TASK PROMPT: Among the records below, find each line containing the word "trap" and copy it.

Stored data:

▶

Estimated by a model fitted to DFT

crystal & symmetry & case & functional & remark & result \\
\hline
corundum (aluminium oxide) & - & V$_\text{O}$–P$_\text{O}$ & ML-predicted HSE06 hybrid DFT & shallow levels aren't counted & trap depth E$_{c}$ − E$_{t}$ (0/-) 3.22 eV \\
C & Fd-3m & Sr on C's site next to interstitial C & ML-HSE06 hybrid DFT & shallow levels aren't counted & trap depth E$_{c}$ − E$_{t}$ (2+/+) 3.69 eV \\
wurtzite aluminium nitride & #186 & Cr$_\text{i}$–S$_\text{N}$ & estimated HSE06 hybrid DFT & shallow levels aren't counted & trap depth E$_{c}$ − E$_{t}$ (0/-) 0.18 eV \\
rhombohedral lanthanum aluminum oxide & - & Cu$_\text{i}$–In$_\text{Al}$ & surrogate HSE06 hybrid DFT & shallow levels aren't counted & trap depth E$_{c}$ − E$_{t}$ (3+/2+) 4.8 eV \\
baddeleyite-type hafnium dioxide & - & Nb$_\text{Hf}$–B$_\text{Hf}$ & estimated HSE06 hybrid DFT & shallow levels aren't counted & trap depth E$_{c}$ − E$_{t}$ (0/-) 1.56 eV \\
cubic zinc(II) sulfide & - & Si$_\text{Zn}$–Be$_\text{Zn}$ & surrogate HSE06 hybrid DFT & shallow levels aren't counted & trap depth E$_{c}$ − E$_{t}$ (2+/0) 0.96 eV \\
cubic Sc2O3 & Ia-3 & Si on Sc's site next to interstitial vanadium (V, which isn't a vacancy) & surrogate HSE06 hybrid DFT & shallow levels aren't counted & trap depth E$_{c}$ − E$_{t}$ (-/2-) 0.29 eV \\
zinc-blende gallium monoarsenide & #216 & V$_\text{Ga}$–Cd$_\text{Ga}$ & ML-estimated HSE06 hybrid DFT & shallow levels aren't counted & trap depth E$_{c}$ − E$_{t}$ (3-/4-) 0.13 eV \\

◀

ANSWER BOX:
corundum (aluminium oxide) & - & V$_\text{O}$–P$_\text{O}$ & ML-predicted HSE06 hybrid DFT & shallow levels aren't counted & trap depth E$_{c}$ − E$_{t}$ (0/-) 3.22 eV \\
C & Fd-3m & Sr on C's site next to interstitial C & ML-HSE06 hybrid DFT & shallow levels aren't counted & trap depth E$_{c}$ − E$_{t}$ (2+/+) 3.69 eV \\
wurtzite aluminium nitride & #186 & Cr$_\text{i}$–S$_\text{N}$ & estimated HSE06 hybrid DFT & shallow levels aren't counted & trap depth E$_{c}$ − E$_{t}$ (0/-) 0.18 eV \\
rhombohedral lanthanum aluminum oxide & - & Cu$_\text{i}$–In$_\text{Al}$ & surrogate HSE06 hybrid DFT & shallow levels aren't counted & trap depth E$_{c}$ − E$_{t}$ (3+/2+) 4.8 eV \\
baddeleyite-type hafnium dioxide & - & Nb$_\text{Hf}$–B$_\text{Hf}$ & estimated HSE06 hybrid DFT & shallow levels aren't counted & trap depth E$_{c}$ − E$_{t}$ (0/-) 1.56 eV \\
cubic zinc(II) sulfide & - & Si$_\text{Zn}$–Be$_\text{Zn}$ & surrogate HSE06 hybrid DFT & shallow levels aren't counted & trap depth E$_{c}$ − E$_{t}$ (2+/0) 0.96 eV \\
cubic Sc2O3 & Ia-3 & Si on Sc's site next to interstitial vanadium (V, which isn't a vacancy) & surrogate HSE06 hybrid DFT & shallow levels aren't counted & trap depth E$_{c}$ − E$_{t}$ (-/2-) 0.29 eV \\
zinc-blende gallium monoarsenide & #216 & V$_\text{Ga}$–Cd$_\text{Ga}$ & ML-estimated HSE06 hybrid DFT & shallow levels aren't counted & trap depth E$_{c}$ − E$_{t}$ (3-/4-) 0.13 eV \\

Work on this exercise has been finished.